TASK GOAL:
Take the lines below between the one holding "WLa2 is 150 0.14 166 48" and the one holding "Ca6SiO8; Fm-3m, no. 225; ML-DFT-r2SCAN; 10211", inclusive, and copy them exactly. Add nothing.

Recorded data
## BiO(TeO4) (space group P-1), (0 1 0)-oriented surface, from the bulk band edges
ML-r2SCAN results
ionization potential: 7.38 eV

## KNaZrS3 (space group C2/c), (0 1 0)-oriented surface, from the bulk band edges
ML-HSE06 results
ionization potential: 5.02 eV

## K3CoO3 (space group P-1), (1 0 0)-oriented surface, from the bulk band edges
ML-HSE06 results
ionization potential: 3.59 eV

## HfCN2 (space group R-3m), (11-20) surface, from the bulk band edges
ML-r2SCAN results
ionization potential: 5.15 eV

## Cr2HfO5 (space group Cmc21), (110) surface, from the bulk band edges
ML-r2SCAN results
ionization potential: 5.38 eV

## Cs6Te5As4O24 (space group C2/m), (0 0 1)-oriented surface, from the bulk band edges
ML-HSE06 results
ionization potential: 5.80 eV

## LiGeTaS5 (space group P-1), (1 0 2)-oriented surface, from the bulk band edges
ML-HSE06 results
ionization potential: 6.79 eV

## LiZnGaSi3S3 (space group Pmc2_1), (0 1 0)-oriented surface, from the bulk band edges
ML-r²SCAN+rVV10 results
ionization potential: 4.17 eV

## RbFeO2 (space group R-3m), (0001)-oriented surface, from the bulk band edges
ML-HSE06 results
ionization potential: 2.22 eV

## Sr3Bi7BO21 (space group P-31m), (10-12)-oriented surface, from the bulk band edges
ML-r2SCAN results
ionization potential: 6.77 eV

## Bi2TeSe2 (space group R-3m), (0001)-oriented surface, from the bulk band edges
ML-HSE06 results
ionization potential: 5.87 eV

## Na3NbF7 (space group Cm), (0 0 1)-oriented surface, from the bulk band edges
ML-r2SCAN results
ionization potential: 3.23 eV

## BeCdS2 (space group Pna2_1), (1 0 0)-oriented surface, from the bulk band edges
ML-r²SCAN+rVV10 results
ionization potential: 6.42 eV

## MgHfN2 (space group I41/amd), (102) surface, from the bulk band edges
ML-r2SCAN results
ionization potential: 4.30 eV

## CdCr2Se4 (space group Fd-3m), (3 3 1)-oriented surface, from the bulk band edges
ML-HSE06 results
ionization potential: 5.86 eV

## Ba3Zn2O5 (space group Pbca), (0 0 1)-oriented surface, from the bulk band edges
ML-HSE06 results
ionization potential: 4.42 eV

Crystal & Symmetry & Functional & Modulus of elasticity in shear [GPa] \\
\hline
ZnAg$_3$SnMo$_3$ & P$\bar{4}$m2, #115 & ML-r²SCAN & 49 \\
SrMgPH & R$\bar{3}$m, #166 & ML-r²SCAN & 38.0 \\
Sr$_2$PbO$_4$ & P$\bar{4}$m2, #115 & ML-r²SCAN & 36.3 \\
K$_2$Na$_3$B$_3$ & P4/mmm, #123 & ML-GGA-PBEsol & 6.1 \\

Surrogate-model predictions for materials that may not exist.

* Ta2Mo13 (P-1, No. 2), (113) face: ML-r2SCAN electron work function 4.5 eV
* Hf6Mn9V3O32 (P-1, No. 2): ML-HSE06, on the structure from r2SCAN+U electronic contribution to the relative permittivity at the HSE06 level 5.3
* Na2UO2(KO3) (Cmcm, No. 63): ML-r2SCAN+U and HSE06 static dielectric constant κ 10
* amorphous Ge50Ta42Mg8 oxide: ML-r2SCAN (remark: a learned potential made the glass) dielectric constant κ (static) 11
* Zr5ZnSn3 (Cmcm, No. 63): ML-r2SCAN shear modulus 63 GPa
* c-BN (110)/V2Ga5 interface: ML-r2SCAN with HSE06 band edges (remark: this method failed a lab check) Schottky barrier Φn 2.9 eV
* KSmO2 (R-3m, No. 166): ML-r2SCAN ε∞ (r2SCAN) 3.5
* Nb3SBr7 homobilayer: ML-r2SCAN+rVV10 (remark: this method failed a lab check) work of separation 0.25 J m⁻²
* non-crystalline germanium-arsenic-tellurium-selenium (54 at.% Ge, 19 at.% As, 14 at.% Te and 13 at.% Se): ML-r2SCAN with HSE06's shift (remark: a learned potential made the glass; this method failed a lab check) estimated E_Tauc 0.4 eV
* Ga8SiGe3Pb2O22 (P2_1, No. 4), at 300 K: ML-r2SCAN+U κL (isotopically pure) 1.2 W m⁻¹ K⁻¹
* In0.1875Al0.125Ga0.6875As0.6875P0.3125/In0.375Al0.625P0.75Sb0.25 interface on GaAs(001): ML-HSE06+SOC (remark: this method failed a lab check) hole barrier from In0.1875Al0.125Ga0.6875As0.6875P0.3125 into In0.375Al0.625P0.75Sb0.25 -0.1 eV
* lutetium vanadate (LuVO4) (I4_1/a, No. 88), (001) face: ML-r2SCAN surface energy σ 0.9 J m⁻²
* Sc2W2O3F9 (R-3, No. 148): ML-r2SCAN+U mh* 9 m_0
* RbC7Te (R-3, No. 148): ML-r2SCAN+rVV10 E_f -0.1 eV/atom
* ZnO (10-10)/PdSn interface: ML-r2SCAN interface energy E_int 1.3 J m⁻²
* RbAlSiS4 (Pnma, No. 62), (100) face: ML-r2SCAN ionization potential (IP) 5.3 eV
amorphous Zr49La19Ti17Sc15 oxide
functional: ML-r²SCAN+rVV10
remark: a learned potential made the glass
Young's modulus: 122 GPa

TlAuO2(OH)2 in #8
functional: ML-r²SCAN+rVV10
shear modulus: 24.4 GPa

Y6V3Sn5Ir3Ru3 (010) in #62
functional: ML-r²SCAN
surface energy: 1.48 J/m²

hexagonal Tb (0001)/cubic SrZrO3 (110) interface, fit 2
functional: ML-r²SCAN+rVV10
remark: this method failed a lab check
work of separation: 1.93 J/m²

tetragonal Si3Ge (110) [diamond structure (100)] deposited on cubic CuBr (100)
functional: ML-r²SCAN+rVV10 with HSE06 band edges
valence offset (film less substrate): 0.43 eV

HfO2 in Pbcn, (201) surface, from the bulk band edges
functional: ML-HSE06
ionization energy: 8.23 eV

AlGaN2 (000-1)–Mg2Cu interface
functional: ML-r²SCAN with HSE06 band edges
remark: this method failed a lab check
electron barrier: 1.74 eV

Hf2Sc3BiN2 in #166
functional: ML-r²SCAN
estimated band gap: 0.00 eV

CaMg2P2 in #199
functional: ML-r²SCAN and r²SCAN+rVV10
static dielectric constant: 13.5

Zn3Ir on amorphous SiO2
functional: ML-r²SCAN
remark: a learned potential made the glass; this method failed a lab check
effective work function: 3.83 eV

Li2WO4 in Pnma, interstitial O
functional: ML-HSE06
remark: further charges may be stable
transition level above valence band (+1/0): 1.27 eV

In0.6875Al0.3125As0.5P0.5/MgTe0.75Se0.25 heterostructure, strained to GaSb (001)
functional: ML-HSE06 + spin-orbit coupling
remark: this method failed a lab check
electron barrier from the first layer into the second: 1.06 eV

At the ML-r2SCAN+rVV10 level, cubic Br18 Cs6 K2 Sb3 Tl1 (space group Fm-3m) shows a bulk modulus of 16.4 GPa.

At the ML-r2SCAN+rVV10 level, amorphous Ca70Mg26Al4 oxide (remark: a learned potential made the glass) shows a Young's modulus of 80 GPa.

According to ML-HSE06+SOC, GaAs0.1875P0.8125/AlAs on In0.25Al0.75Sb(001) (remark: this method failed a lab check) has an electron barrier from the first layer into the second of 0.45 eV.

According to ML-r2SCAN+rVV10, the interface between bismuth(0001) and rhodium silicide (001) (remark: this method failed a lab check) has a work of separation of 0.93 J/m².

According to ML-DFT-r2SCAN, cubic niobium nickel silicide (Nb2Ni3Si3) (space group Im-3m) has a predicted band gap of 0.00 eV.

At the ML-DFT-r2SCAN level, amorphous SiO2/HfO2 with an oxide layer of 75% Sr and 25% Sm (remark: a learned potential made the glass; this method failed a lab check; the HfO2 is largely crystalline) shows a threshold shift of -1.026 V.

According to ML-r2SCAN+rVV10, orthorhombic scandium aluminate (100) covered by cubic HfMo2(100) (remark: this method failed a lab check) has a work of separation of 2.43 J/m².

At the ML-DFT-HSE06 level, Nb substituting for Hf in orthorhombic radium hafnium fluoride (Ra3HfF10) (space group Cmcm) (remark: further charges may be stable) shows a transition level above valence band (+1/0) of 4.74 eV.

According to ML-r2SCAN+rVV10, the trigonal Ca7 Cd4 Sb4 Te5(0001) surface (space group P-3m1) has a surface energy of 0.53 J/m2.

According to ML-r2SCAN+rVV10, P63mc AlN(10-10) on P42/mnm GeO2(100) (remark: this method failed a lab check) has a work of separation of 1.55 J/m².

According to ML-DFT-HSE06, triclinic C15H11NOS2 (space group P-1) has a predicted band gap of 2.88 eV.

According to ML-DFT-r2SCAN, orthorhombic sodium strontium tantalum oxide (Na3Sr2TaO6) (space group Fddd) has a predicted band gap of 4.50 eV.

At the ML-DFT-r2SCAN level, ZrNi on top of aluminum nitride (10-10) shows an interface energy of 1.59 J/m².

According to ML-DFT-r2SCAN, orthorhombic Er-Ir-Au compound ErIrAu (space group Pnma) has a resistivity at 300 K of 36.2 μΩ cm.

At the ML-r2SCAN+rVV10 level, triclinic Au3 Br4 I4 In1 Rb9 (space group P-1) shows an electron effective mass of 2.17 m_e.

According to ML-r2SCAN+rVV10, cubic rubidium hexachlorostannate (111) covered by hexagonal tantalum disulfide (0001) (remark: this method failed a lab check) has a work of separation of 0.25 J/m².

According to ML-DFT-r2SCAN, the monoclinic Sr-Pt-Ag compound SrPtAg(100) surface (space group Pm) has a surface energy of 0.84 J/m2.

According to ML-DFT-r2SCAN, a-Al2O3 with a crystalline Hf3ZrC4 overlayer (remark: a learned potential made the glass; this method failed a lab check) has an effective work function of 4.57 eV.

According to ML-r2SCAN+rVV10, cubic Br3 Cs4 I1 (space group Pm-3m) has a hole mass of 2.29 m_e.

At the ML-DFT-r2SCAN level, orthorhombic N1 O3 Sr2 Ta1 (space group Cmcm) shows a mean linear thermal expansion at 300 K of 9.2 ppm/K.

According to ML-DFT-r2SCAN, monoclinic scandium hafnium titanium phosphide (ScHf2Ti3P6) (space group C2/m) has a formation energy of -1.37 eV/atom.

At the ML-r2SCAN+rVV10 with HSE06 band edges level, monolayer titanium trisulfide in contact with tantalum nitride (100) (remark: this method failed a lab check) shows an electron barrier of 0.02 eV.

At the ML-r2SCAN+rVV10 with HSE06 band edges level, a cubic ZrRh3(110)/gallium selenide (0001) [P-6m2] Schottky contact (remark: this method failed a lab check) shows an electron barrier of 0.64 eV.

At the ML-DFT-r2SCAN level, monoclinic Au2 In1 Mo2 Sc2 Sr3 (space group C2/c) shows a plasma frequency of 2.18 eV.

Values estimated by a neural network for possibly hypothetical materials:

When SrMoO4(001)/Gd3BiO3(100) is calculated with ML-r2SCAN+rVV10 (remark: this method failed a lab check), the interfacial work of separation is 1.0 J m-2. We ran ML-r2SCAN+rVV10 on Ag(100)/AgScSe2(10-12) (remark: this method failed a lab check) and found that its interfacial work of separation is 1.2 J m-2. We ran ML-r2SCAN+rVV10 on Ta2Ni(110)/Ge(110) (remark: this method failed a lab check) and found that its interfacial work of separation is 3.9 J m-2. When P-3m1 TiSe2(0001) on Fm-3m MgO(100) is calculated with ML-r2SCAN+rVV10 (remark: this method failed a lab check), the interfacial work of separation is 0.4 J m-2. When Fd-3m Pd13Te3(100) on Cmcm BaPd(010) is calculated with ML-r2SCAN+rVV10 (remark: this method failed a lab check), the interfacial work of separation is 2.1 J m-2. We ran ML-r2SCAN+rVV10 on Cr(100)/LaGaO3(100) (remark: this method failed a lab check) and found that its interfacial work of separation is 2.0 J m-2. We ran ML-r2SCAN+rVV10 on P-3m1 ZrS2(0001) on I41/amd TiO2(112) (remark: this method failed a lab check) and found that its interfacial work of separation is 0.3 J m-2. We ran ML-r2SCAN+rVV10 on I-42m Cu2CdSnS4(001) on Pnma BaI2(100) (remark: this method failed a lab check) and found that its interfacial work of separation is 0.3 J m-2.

* * *

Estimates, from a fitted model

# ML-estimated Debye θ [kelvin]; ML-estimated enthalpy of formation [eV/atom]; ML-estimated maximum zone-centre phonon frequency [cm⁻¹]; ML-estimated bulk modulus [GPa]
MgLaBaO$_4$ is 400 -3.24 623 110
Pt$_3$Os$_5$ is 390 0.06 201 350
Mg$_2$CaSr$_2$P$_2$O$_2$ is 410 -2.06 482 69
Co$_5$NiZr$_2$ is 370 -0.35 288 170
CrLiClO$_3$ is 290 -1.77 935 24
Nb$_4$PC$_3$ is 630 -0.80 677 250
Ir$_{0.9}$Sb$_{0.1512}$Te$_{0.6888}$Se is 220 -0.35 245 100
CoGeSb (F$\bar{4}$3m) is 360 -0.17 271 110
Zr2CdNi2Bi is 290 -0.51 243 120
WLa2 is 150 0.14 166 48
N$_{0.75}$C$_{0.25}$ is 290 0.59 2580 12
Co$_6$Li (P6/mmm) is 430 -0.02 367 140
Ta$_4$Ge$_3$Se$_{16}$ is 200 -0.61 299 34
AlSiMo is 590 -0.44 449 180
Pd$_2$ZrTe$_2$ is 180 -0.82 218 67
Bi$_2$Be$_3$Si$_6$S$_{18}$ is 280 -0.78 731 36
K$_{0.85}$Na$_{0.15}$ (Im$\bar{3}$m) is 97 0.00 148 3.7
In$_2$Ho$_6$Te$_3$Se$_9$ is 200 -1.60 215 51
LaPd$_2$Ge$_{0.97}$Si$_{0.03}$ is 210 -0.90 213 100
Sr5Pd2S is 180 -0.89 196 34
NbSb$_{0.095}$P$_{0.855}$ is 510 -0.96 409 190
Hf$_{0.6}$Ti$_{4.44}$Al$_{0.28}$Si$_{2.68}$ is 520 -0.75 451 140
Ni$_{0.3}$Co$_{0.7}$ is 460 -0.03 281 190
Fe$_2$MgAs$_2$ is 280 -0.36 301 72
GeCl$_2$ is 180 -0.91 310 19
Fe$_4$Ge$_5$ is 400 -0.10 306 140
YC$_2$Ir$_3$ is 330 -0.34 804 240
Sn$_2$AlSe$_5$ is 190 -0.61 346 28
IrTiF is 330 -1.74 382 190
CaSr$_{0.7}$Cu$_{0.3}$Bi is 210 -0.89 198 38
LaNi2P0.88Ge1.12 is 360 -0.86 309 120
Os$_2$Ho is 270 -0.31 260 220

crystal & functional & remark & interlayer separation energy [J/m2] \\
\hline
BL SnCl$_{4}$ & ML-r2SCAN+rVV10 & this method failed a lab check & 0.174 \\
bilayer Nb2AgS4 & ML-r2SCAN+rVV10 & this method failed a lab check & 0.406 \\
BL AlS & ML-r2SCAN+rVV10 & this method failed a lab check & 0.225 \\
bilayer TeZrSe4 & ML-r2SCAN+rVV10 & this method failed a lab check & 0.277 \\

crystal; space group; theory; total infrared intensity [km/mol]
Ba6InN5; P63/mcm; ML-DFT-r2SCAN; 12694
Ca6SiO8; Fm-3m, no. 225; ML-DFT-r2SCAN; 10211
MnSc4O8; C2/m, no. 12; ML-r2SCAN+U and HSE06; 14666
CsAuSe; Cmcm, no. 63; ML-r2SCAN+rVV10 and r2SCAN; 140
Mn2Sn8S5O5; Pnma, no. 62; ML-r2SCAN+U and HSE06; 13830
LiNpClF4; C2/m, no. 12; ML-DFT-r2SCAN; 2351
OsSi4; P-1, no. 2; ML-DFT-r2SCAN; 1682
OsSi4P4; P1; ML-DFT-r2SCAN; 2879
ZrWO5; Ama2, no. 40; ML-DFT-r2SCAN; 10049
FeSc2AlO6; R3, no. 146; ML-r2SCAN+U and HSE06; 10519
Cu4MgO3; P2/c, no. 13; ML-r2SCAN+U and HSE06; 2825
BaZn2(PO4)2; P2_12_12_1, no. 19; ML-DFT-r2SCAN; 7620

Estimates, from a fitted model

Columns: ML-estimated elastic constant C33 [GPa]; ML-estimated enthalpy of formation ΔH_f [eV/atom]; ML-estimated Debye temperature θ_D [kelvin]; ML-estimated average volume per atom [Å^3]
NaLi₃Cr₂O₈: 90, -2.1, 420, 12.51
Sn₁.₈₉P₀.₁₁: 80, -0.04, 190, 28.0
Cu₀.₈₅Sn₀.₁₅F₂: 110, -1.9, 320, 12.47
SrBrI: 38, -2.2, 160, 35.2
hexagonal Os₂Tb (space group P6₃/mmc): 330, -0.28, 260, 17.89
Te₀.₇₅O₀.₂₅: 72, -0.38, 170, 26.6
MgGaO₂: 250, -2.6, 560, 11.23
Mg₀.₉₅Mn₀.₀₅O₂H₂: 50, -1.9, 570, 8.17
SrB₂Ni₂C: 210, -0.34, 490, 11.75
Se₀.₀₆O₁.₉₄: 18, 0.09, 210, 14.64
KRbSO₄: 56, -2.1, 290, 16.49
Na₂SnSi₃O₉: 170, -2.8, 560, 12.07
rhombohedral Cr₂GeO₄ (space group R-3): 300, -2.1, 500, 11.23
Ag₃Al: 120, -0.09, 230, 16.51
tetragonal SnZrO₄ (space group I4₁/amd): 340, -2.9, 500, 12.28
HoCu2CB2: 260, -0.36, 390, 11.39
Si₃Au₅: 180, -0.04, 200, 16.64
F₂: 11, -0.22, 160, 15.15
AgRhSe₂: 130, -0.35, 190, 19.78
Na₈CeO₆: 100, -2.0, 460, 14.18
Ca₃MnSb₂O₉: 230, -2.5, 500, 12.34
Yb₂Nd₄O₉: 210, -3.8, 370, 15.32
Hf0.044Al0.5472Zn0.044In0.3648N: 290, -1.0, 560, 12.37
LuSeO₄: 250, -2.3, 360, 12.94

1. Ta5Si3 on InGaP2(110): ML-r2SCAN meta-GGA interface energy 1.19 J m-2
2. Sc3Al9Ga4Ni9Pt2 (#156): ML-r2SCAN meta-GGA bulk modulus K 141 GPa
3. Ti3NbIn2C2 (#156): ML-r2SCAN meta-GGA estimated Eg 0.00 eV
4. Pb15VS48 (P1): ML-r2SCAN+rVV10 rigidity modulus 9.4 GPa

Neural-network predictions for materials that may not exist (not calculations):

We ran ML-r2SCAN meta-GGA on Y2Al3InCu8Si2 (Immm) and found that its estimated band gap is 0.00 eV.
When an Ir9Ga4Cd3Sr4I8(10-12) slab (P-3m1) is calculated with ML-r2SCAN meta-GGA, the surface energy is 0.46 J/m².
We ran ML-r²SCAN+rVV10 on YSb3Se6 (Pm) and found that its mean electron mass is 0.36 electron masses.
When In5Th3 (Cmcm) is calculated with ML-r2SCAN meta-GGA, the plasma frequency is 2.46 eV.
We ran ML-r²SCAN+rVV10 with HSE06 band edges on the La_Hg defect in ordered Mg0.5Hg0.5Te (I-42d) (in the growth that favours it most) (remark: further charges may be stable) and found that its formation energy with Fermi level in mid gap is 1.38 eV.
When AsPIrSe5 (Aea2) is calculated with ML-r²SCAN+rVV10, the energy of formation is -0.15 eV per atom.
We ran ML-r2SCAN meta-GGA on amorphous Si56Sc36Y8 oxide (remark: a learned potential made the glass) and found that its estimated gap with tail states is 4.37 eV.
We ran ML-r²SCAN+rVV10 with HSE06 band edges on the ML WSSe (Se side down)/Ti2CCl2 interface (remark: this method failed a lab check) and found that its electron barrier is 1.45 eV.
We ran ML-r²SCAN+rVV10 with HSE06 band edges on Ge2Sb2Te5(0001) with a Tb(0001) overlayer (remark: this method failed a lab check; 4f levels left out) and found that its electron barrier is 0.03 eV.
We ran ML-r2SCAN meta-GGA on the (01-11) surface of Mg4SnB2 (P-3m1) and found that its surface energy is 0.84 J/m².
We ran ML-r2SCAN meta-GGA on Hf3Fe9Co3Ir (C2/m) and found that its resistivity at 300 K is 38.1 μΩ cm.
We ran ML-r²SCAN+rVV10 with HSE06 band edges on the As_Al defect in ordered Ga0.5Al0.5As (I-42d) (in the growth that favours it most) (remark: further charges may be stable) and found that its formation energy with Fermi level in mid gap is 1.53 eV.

ANSWER BOX:
WLa2 is 150 0.14 166 48
N$_{0.75}$C$_{0.25}$ is 290 0.59 2580 12
Co$_6$Li (P6/mmm) is 430 -0.02 367 140
Ta$_4$Ge$_3$Se$_{16}$ is 200 -0.61 299 34
AlSiMo is 590 -0.44 449 180
Pd$_2$ZrTe$_2$ is 180 -0.82 218 67
Bi$_2$Be$_3$Si$_6$S$_{18}$ is 280 -0.78 731 36
K$_{0.85}$Na$_{0.15}$ (Im$\bar{3}$m) is 97 0.00 148 3.7
In$_2$Ho$_6$Te$_3$Se$_9$ is 200 -1.60 215 51
LaPd$_2$Ge$_{0.97}$Si$_{0.03}$ is 210 -0.90 213 100
Sr5Pd2S is 180 -0.89 196 34
NbSb$_{0.095}$P$_{0.855}$ is 510 -0.96 409 190
Hf$_{0.6}$Ti$_{4.44}$Al$_{0.28}$Si$_{2.68}$ is 520 -0.75 451 140
Ni$_{0.3}$Co$_{0.7}$ is 460 -0.03 281 190
Fe$_2$MgAs$_2$ is 280 -0.36 301 72
GeCl$_2$ is 180 -0.91 310 19
Fe$_4$Ge$_5$ is 400 -0.10 306 140
YC$_2$Ir$_3$ is 330 -0.34 804 240
Sn$_2$AlSe$_5$ is 190 -0.61 346 28
IrTiF is 330 -1.74 382 190
CaSr$_{0.7}$Cu$_{0.3}$Bi is 210 -0.89 198 38
LaNi2P0.88Ge1.12 is 360 -0.86 309 120
Os$_2$Ho is 270 -0.31 260 220

crystal & functional & remark & interlayer separation energy [J/m2] \\
\hline
BL SnCl$_{4}$ & ML-r2SCAN+rVV10 & this method failed a lab check & 0.174 \\
bilayer Nb2AgS4 & ML-r2SCAN+rVV10 & this method failed a lab check & 0.406 \\
BL AlS & ML-r2SCAN+rVV10 & this method failed a lab check & 0.225 \\
bilayer TeZrSe4 & ML-r2SCAN+rVV10 & this method failed a lab check & 0.277 \\

crystal; space group; theory; total infrared intensity [km/mol]
Ba6InN5; P63/mcm; ML-DFT-r2SCAN; 12694
Ca6SiO8; Fm-3m, no. 225; ML-DFT-r2SCAN; 10211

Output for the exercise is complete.